- Work required
In the data that follows, find the line with "Sn -5.191 3.731 27.304"; transcribe it, every later line up to the one with "Sn -5.202 0.878 9.357", and that line as well, exactly and with no others.
↓
Relaxed structures: I41/amd Sn(101) on P63/mmc La(0001)

4 cells of Sn(101) on 6 of La(0001), with [10-1] along [1-100]; the film is strained by −2.3% and −3.6% in the plane and +3.5% along its normal. The learned potential PET-MAD placed the film on the substrate, for up to three pairs of terminations. DFT then relaxed up to 6 Å on each side of the interface, with the rest of the substrate held and the rest of the film rigid, and the same atoms of each slab alone.

The interface (La24Sn40), relaxed in r2SCAN+rVV10:
64
Lattice="0 6.4957 0 -11.2508 0 0 0 0 38.4" pbc="T T F"
La -11.247 2.159 7.372
La -7.496 2.159 7.372
La -3.746 2.159 7.372
La -9.372 5.407 7.372
La -5.621 5.407 7.372
La -1.871 5.407 7.372
La -9.364 3.236 10.141
La -5.613 3.236 10.141
La -1.863 3.236 10.141
La -11.239 6.484 10.141
La -7.489 6.484 10.141
La -3.738 6.484 10.141
La -1.844 1.153 13.046
La -0.045 4.4 13.044
La -9.379 0.968 13.13
La -3.758 4.213 13.13
La -5.857 1.187 13.234
La -7.283 4.429 13.236
La -9.299 3.121 15.835
La -3.883 6.364 15.838
La -1.622 3.154 16.019
La -0.304 6.396 16.002
La -5.192 3.141 16.795
La -7.994 6.394 16.792
Sn -2.558 1.393 18.585
Sn -10.605 1.627 18.573
Sn -10.631 4.644 18.577
Sn -2.588 4.875 18.582
Sn -7.815 3.139 18.687
Sn -5.375 6.383 18.686
Sn -5.019 3.221 19.974
Sn -8.171 6.471 19.971
Sn -5.232 0.74 21.55
Sn -10.784 1.153 21.525
Sn -2.411 4.393 21.533
Sn -10.78 4.701 21.548
Sn -2.416 1.445 21.561
Sn -7.967 3.989 21.55
Sn -7.957 1.314 22.607
Sn -5.244 4.561 22.608
Sn -10.819 2.289 24.472
Sn -5.194 2.289 24.472
Sn -8.007 5.537 24.472
Sn -2.381 5.537 24.472
Sn -8.008 2.719 25.357
Sn -2.382 2.719 25.357
Sn -10.82 5.967 25.357
Sn -5.195 5.967 25.357
Sn -8.004 0.483 27.304
Sn -2.379 0.483 27.304
Sn -10.817 3.731 27.304
Sn -5.191 3.731 27.304
Sn -10.818 0.929 28.334
Sn -5.192 0.929 28.334
Sn -8.005 4.177 28.334
Sn -2.38 4.177 28.334
Sn -8.01 1.735 30.159
Sn -2.384 1.735 30.159
Sn -10.822 4.982 30.159
Sn -5.197 4.982 30.159
Sn -10.824 2.162 31.148
Sn -5.199 2.162 31.148
Sn -8.011 5.41 31.148
Sn -2.386 5.41 31.148

The strained slab of I41/amd Sn(101) alone (Sn40), relaxed in r2SCAN+rVV10:
40
Lattice="0 6.4957 0 -11.2508 0 0 0 0 25.6" pbc="T T F"
Sn -10.833 6.126 6.55
Sn -8.019 2.88 6.551
Sn -2.394 2.88 6.552
Sn -5.207 6.128 6.553
Sn -8.02 0.058 7.583
Sn -2.393 0.058 7.583
Sn -10.831 3.306 7.584
Sn -5.206 3.306 7.583
Sn -10.828 0.876 9.356
Sn -5.202 0.878 9.357
Sn -8.015 4.125 9.356
Sn -2.389 4.125 9.357
Sn -8.015 1.338 10.419
Sn -2.389 1.338 10.419
Sn -10.826 4.586 10.42
Sn -5.202 4.586 10.419
Sn -10.824 2.328 12.361
Sn -5.199 2.328 12.361
Sn -8.012 5.576 12.361
Sn -2.386 5.576 12.361
Sn -8.012 2.758 13.246
Sn -2.387 2.758 13.246
Sn -10.825 6.006 13.246
Sn -5.2 6.006 13.246
Sn -8.009 0.523 15.193
Sn -2.384 0.523 15.193
Sn -10.822 3.771 15.193
Sn -5.196 3.771 15.193
Sn -10.823 0.968 16.223
Sn -5.197 0.968 16.223
Sn -8.01 4.216 16.223
Sn -2.385 4.216 16.223
Sn -8.014 1.774 18.047
Sn -2.389 1.774 18.047
Sn -10.827 5.022 18.047
Sn -5.202 5.022 18.047
Sn -10.829 2.201 19.037
Sn -5.203 2.201 19.037
Sn -8.016 5.449 19.037
Sn -2.391 5.449 19.037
↑
- Response below
Sn -5.191 3.731 27.304
Sn -10.818 0.929 28.334
Sn -5.192 0.929 28.334
Sn -8.005 4.177 28.334
Sn -2.38 4.177 28.334
Sn -8.01 1.735 30.159
Sn -2.384 1.735 30.159
Sn -10.822 4.982 30.159
Sn -5.197 4.982 30.159
Sn -10.824 2.162 31.148
Sn -5.199 2.162 31.148
Sn -8.011 5.41 31.148
Sn -2.386 5.41 31.148

The strained slab of I41/amd Sn(101) alone (Sn40), relaxed in r2SCAN+rVV10:
40
Lattice="0 6.4957 0 -11.2508 0 0 0 0 25.6" pbc="T T F"
Sn -10.833 6.126 6.55
Sn -8.019 2.88 6.551
Sn -2.394 2.88 6.552
Sn -5.207 6.128 6.553
Sn -8.02 0.058 7.583
Sn -2.393 0.058 7.583
Sn -10.831 3.306 7.584
Sn -5.206 3.306 7.583
Sn -10.828 0.876 9.356
Sn -5.202 0.878 9.357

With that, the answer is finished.